(PROBLEM REQUIREMENTS): Every line below that mentions the word "exist" should be copied out.

** TASK DATA follows **

Values estimated by a neural network for materials that may not exist (not calculations)

With ML-r2SCAN with HSE06 band edges, we obtain for Br incorporated on the O sublattice in monoclinic zinc tungsten oxide (remark: further charges may be stable) a trap level Et − Ev (0/-) of 3.92 eV. Calculations on CdZrSnS4 [Imma, no. 74] with ML-r2SCAN, quasi-harmonic to first order yield a direction-averaged linear expansion coefficient αL(300 K) computed with the r2SCAN functional of 10.4 ppm/K. Calculations on Sn3(P2O7)2 [P21/c, no. 14] with ML-r²SCAN yield a bulk modulus of 32.9 GPa. With ML-r²SCAN, we obtain for the (211) face of BaSrHfPuO6 [F-43m, no. 216] a surface energy σ of 1.30 J m-2. With ML-r2SCAN+rVV10, we obtain for Sn0.65W0.16Hf0.14In0.05O2.135 glass (remark: a learned potential made the glass) a dens. of 6.96 g/cm3. Calculations on Zr15SbO7N17 [P1, no. 1] with ML-r²SCAN (remark: without LO-TO splitting) yield a highest optical phonon frequency at Γ of 769 1/cm. Calculations on Na2SnSe3 [C2/m, no. 12] with ML-HSE06 yield a formation energy per atom of -0.90 eV/atom. With ML-r2SCAN+rVV10, we obtain for Ni(001) on 4H-type SiC(10−10) (remark: this method failed a lab check) a reversible work per unit area to separate the interface into two free surfaces of 3.75 J m-2. Calculations on β-In0.5Ga1.5O3/β-In0.25Ga1.75O3 on β-Ga2O3(010) with an ML model of a dielectric-dependent hybrid with spin–orbit coupling (remark: this method failed a lab check) yield a CBM of β-In0.25Ga1.75O3 relative to β-In0.5Ga1.5O3 of 0.27 eV. Calculations on Sc5Cu2Ga5 [C2/m] with ML-r²SCAN yield a formation energy per atom of -0.56 eV/atom. With ML-r²SCAN, we obtain for a stack with a mixed oxide of beryllium (75%) and thulium (25%) between amorphous SiO2 and amorphous HfO2 (remark: a learned potential made the glass; this method failed a lab check; the HfO2 is largely crystalline) a threshold-voltage change (ΔVTH) of -0.036 V. Calculations on K2ThAl2O7 [C2/m, no. 12] with ML-HSE06 yield an estimated E_gap of 4.51 eV. Calculations on largely disordered Pb3Ti on amorphous Al2O3 with ML-r²SCAN (remark: a learned potential made the glass; this method failed a lab check) yield an effective work function of 3.91 eV. Calculations on K3LiBe2H8 [P-3m1] with ML-r²SCAN yield a shear modulus of elasticity of 15.0 GPa. Calculations on a crystalline Ta3TlN4 gate electrode on a-HfO2 with ML-r²SCAN (remark: a learned potential made the glass; this method failed a lab check) yield an effective work function of 4.25 eV. Calculations on a dilute Y solute in Cu [Fm-3m] with ML-r²SCAN yield an impurity solution energy relative to its pure element of 1.07 eV. With ML-r²SCAN, we obtain for glassy B34Mo13Zr53 (remark: a learned potential made the glass; the modulus is about 15% above a fully relaxed glass's) a Young's modulus of elasticity of 133 GPa. With ML-r²SCAN, we obtain for SiMgOxNy glass (Si:Mg = 82:18, O:N = 93:7) (remark: a learned potential made the glass) an estimated band gap Eg including band-tail states of 4.05 eV. With ML-r²SCAN, we obtain for Ti2GaGeC [Pnma, no. 62] a formation energy per atom of -0.62 eV/atom. Calculations on barium selenite [C2, no. 5] with ML-r²SCAN yield an effective mass of electrons of 2.05 m₀. With ML-r²SCAN, we obtain for a neutral N vacancy in WZr6N3 [P21/m] (N-rich) a formation energy of 3.88 eV. Calculations on the (100) face of WSb2O6 [Pc, no. 7] with ML-r²SCAN yield a surface energy σ of 0.51 J m-2. With ML-r²SCAN, we obtain for Ti15Co12Mo5Rh3W3 [C2/m, no. 12] a plasma frequency of 2.28 eV. With ML-HSE06, we obtain for Sr2UO5 [R32, no. 155] an estimated E_gap of 4.14 eV. Calculations on BSiYOxNy glass (B:Si:Y = 42:32:26, O:N = 82:18) with ML-r²SCAN (remark: a learned potential made the glass) yield a zero-frequency dielectric constant of 8.3. Calculations on the junction between InxGa1−xSb (x = 0.3125) and In0.4375Al0.5625As0.6875Sb0.3125 grown on GaSb(110) with ML-HSE06 with spin–orbit coupling (remark: this method failed a lab check) yield a VBM of In0.3125Ga0.6875Sb relative to In0.4375Al0.5625As0.6875Sb0.3125 of 0.69 eV. Calculations on the NiTe2–1L-Bi2Se3 interface with ML-r2SCAN+rVV10 yield a Wad (unrelaxed) of 0.29 J m-2. Calculations on amorphous Fe81La19 oxynitride with 15% N with ML-r2SCAN+rVV10 (remark: a learned potential made the glass) yield a dens. of 5.57 g/cm3. Calculations on a ZnSiN2(100) (Pna21)/SnSe(010) (Cmcm) heterostructure with ML-r2SCAN+rVV10 with HSE06 band edges yield a VBM of ZnSiN2 relative to SnSe of -2.11 eV. With ML-r2SCAN with HSE06 band edges, we obtain for PtSn on AlN(000-1) (remark: this method failed a lab check) an electron injection barrier of 3.25 eV. With ML-r²SCAN, we obtain for CuIrAs4 [P2/m, no. 10] an electron-phonon resistivity at 300 K of 40.6 μΩ·cm. With ML-r²SCAN, we obtain for NiPdCu6 [P4/mmm, no. 123] a plasma frequency of 6.08 eV.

At the ML model of the study of adsorption in HSE06+D4 (starting from r2SCAN's structures) level, the (001) surface of ZrRh2 (space group Pnma) shows an energy of adsorption of hydrogen from D4-corrected HSE06 of -1.01 eV.
At the ML model of the study of adsorption in HSE06+D4 (starting from r2SCAN's structures) level, the (110) surface of YNiCs (space group P213) shows an energy of adsorption of sulfur from D4-corrected HSE06 of -3.01 eV.
According to ML-RPBE, the (301) surface plane of GaNi4Pt4 (space group I4/mmm, #139) has a RPBE adsorption energy of H of -0.43 eV.
At the ML-DFT-r2SCAN level, the (11-20) surface of Sr3Pd8In (space group R3m) shows an E_ads of OOH (r2SCAN) of 2.02 eV.
According to an ML model of the study of adsorption in HSE06 (starting from r2SCAN's structures), the (001) surface of Ti2VCu2 (space group I4/mmm) has a HSE06 ΔE_ads(N) of -3.01 eV.
At the ML-RPBE level, the (001) surface of TiAlSb (space group I4/mmm) shows a RPBE adsorption energy of H of 0.26 eV.
According to an ML model of the study of adsorption in HSE06 (starting from r2SCAN's structures), the (001) surface of TiTa4Fe3 (space group Pmmm) has a HSE06 ΔE_ads(H) of -1.07 eV.
According to an ML model of the study of adsorption in HSE06 (starting from r2SCAN's structures), the (010) surface of PbWO4 (space group Pnna) has a HSE06 ΔE_ads(H) of 0.38 eV.
At the ML-RPBE level, the (001) surface of TaFePd6 (space group P4/mmm) shows an E_ads of OH (RPBE) of -0.40 eV.
At the ML-RPBE level, the (20-1) surface plane of Ge2NiSr2 (space group C2/m, #12) shows an E_ads of CH3 (RPBE) of 0.67 eV.
According to ML-DFT-r2SCAN, the (111) surface plane of BInZr3 (space group Pm-3m, #221) has an E_ads of CH3 (r2SCAN) of -0.61 eV.
At the ML-DFT-r2SCAN level, the (31-2) surface plane of GeNi3P (space group Cm, #8) shows a H adsorption energy (r2SCAN) of -0.50 eV.
According to ML-BEEF-vdW, on RPBE's structures, the (01-11) surface plane of AlBiMg2Te2 (space group P3m1, #156) has an E_ads(O) from BEEF-vdW of -0.78 eV.
At the ML-RPBE level, the (10-11) surface plane of La3Pt5Sn4Te6 (space group P6/mmm, #191) shows a RPBE adsorption energy of N of 0.76 eV.
At the ML-RPBE level, the (130) surface plane of InNZr2 (space group Cmcm, #63) shows a RPBE adsorption energy of H of -0.66 eV.
According to ML-DFT-r2SCAN, the (010) surface plane of C3Ge5Se9Sr (space group Cm, #8) has a H adsorption energy (r2SCAN) of 0.12 eV.
At the ML model of the study of adsorption in HSE06 (starting from r2SCAN's structures) level, the (10-10) surface plane of AgCr6Ga (space group P-6m2, #187) shows a HSE06 ΔE_ads(H) of -0.72 eV.
According to ML-DFT-r2SCAN, the (0001) surface of CrCu8Ni4Sb (space group R-3m) has a H adsorption energy (r2SCAN) of -0.33 eV.
At the ML-DFT-r2SCAN level, the (113) surface plane of FeInNb2 (space group P4/mmm, #123) shows an E_ads of H2O (r2SCAN) of -0.82 eV.
At the ML-RPBE level, the (100) surface plane of In5Sc6Zr (space group Immm, #71) shows a RPBE adsorption energy of S of -3.40 eV.
At the ML-DFT-r2SCAN level, the (101) surface plane of Cu2Ga2OTe3 (space group C2, #5) shows an E_ads of CH3 (r2SCAN) of 0.43 eV.
At the ML-RPBE level, the (10-11) surface plane of Al4AuGe2Sc (space group R-3m, #166) shows a RPBE adsorption energy of O of -1.35 eV.
At the ML-DFT-r2SCAN level, the (100) surface plane of GeInSe (space group C2/m, #12) shows a H adsorption energy (r2SCAN) of 1.23 eV.
At the ML-DFT-r2SCAN level, the (201) surface plane of Al4CoPdZn2 (space group Pmmm, #47) shows a F adsorption energy (r2SCAN) of -1.58 eV.
At the ML model of the study of adsorption in HSE06+D4 (starting from r2SCAN's structures) level, the (112) surface plane of CuNbPt2 (space group I4/mmm, #139) shows an energy of adsorption of hydrogen from D4-corrected HSE06 of -0.64 eV.
According to an ML model of the study of adsorption in HSE06+D4 (starting from r2SCAN's structures), the (110) surface plane of NbRu2Zn (space group Fm-3m, #225) has an energy of adsorption of hydrogen from D4-corrected HSE06 of -1.16 eV.
At the ML-DFT-r2SCAN level, the (211) surface plane of CePd3S4 (space group Pm-3n, #223) shows an E_ads of CO (r2SCAN) of -1.23 eV.
According to an ML model of the study of adsorption in HSE06+D4 (starting from r2SCAN's structures), the (11-20) surface of RuC (space group P63mc) has an energy of adsorption of hydrogen from D4-corrected HSE06 of -0.85 eV.
According to ML-RPBE, the (100) surface plane of Mo64Y (space group P-43m, #215) has a RPBE adsorption energy of N of -1.71 eV.
According to an ML model of the study of adsorption in HSE06 (starting from r2SCAN's structures), the (110) surface plane of O4SbY (space group P21/c, #14) has an adsorption energy E_ads of OH calculated with the HSE06 hybrid functional of 1.25 eV.
At the ML model of the study of adsorption in HSE06+D4 (starting from r2SCAN's structures) level, the (211) surface plane of MoN16Sc15 (space group Im-3m, #229) shows an energy of adsorption of oxygen from D4-corrected HSE06 of -1.52 eV.
At the ML-RPBE level, the (110) surface of CoAg2Cd (space group Fm-3m) shows a RPBE adsorption energy of C of 2.89 eV.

Predictions of a model fitted to DFT for materials that may not exist (not calculations)

With ML-r2SCAN+rVV10, we obtain for a-Hf0.32Te0.09Se0.41S0.18 (remark: a learned potential made the glass) a density ρ of 7.53 g/cm^3.

Calculations on a-Ag0.1Sb0.56Te0.29S0.05 with ML-r2SCAN+rVV10 (remark: a learned potential made the glass) yield a density ρ of 6.20 g/cm^3.

With ML-r2SCAN+rVV10, we obtain for a-Si0.45La0.39Al0.16O1.725 (remark: a learned potential made the glass) a density ρ of 4.28 g/cm^3.

Calculations on amorphous strontium hafnium calcium oxynitride (Hf/(Sr+Hf+Ca) = 0.38, Ca/(Sr+Hf+Ca) = 0.1, N/(N+O) = 0.09) with ML-r2SCAN+rVV10 (remark: a learned potential made the glass) yield a density ρ of 6.10 g/cm^3.

Calculations on amorphous Ni85Hf12Zn3 oxide with ML-r2SCAN+rVV10 (remark: a learned potential made the glass) yield a density ρ of 6.60 g/cm^3.

With ML-r2SCAN+rVV10, we obtain for a-Pt0.58Te0.15Se0.27 (remark: a learned potential made the glass) a density ρ of 11.28 g/cm^3.

Calculations on amorphous Hf67Si17Cu16 oxide with ML-r2SCAN+rVV10 (remark: a learned potential made the glass) yield a density ρ of 7.85 g/cm^3.

Calculations on amorphous Fe0.61Ni0.23Bi0.12P0.04 alloy with ML-r2SCAN meta-GGA (remark: a learned potential made the glass) yield a density ρ of 8.64 g/cm^3.

Calculations on amorphous Nb0.72Zr0.28 alloy with ML-r2SCAN meta-GGA (remark: a learned potential made the glass) yield a density ρ of 7.68 g/cm^3.

With ML-r2SCAN+rVV10, we obtain for a-Ge0.2As0.27Se0.26S0.27 (remark: a learned potential made the glass) a density ρ of 3.79 g/cm^3.

With ML-r2SCAN+rVV10, we obtain for amorphous silicon calcium oxynitride (Ca/(Si+Ca) = 0.13, N/(N+O) = 0.31) (remark: a learned potential made the glass) a density ρ of 2.63 g/cm^3.

Calculations on a-Ti0.72N0.28 with ML-r2SCAN meta-GGA (remark: a learned potential made the glass) yield a density ρ of 4.73 g/cm^3.

With ML-r2SCAN+rVV10, we obtain for a-Hf0.49La0.39Ti0.12O1.805 (remark: a learned potential made the glass) a density ρ of 7.48 g/cm^3.

With ML-r2SCAN meta-GGA, we obtain for amorphous Co0.56W0.44 alloy (remark: a learned potential made the glass) a density ρ of 14.64 g/cm^3.

With ML-r2SCAN+rVV10, we obtain for a-Ge0.19Te0.17Se0.59S0.05 (remark: a learned potential made the glass) a density ρ of 4.39 g/cm^3.

Calculations on a-In0.59Se0.41 with ML-r2SCAN+rVV10 (remark: a learned potential made the glass) yield a density ρ of 5.98 g/cm^3.

Calculations on a-Sn0.14Ge0.37As0.1Te0.39 with ML-r2SCAN+rVV10 (remark: a learned potential made the glass) yield a density ρ of 5.63 g/cm^3.

Calculations on amorphous Sn58Si29Ca13 oxide with ML-r2SCAN+rVV10 (remark: a learned potential made the glass) yield a density ρ of 4.90 g/cm^3.

Calculations on amorphous lanthanum hafnium oxynitride (Hf/(La+Hf) = 0.11, N/(N+O) = 0.31) with ML-r2SCAN+rVV10 (remark: a learned potential made the glass) yield a density ρ of 6.46 g/cm^3.

Calculations on a-Si0.38Te0.34Ge0.28O2 with ML-r2SCAN+rVV10 (remark: a learned potential made the glass) yield a density ρ of 3.96 g/cm^3.

With ML-r2SCAN+rVV10, we obtain for amorphous Si51P26Sr23 oxide (remark: a learned potential made the glass) a density ρ of 2.89 g/cm^3.

With ML-r2SCAN+rVV10, we obtain for a-Nb0.46Ga0.45Ge0.09O2.005 (remark: a learned potential made the glass) a density ρ of 4.54 g/cm^3.

Calculations on a-Nb0.73Mg0.14Al0.13O2.16 with ML-r2SCAN+rVV10 (remark: a learned potential made the glass) yield a density ρ of 4.20 g/cm^3.

With ML-r2SCAN+rVV10, we obtain for a-Hf0.06Ge0.02Te0.12Se0.8 (remark: a learned potential made the glass) a density ρ of 4.70 g/cm^3.

Calculations on a-Hf0.83Y0.17O1.92 with ML-r2SCAN+rVV10 (remark: a learned potential made the glass) yield a density ρ of 8.83 g/cm^3.

Calculations on a-Sn0.13Ge0.13Te0.59S0.15 with ML-r2SCAN+rVV10 (remark: a learned potential made the glass) yield a density ρ of 5.29 g/cm^3.

With ML-r2SCAN+rVV10, we obtain for amorphous W27Ge27Te46 (remark: a learned potential made the glass) a density ρ of 7.66 g/cm^3.

Calculations on a-Al0.52B0.43Si0.05O1.525 with ML-r2SCAN+rVV10 (remark: a learned potential made the glass) yield a density ρ of 2.57 g/cm^3.

Calculations on amorphous Ti0.57Hf0.28Nb0.11Al0.04 alloy with ML-r2SCAN meta-GGA (remark: a learned potential made the glass) yield a density ρ of 7.90 g/cm^3.

Calculations on a-Zn0.91Ge0.09O1.09 with ML-r2SCAN+rVV10 (remark: a learned potential made the glass) yield a density ρ of 5.40 g/cm^3.

With ML-r2SCAN+rVV10, we obtain for a-Sn0.75In0.11Ga0.1Zn0.04O1.855 (remark: a learned potential made the glass) a density ρ of 6.50 g/cm^3.

Calculations on amorphous Fe70Al30 oxynitride with 49% N with ML-r2SCAN+rVV10 (remark: a learned potential made the glass) yield a density ρ of 4.59 g/cm^3.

** End of TASK DATA **

(SOLVED PROBLEM):
Values estimated by a neural network for materials that may not exist (not calculations)
Predictions of a model fitted to DFT for materials that may not exist (not calculations)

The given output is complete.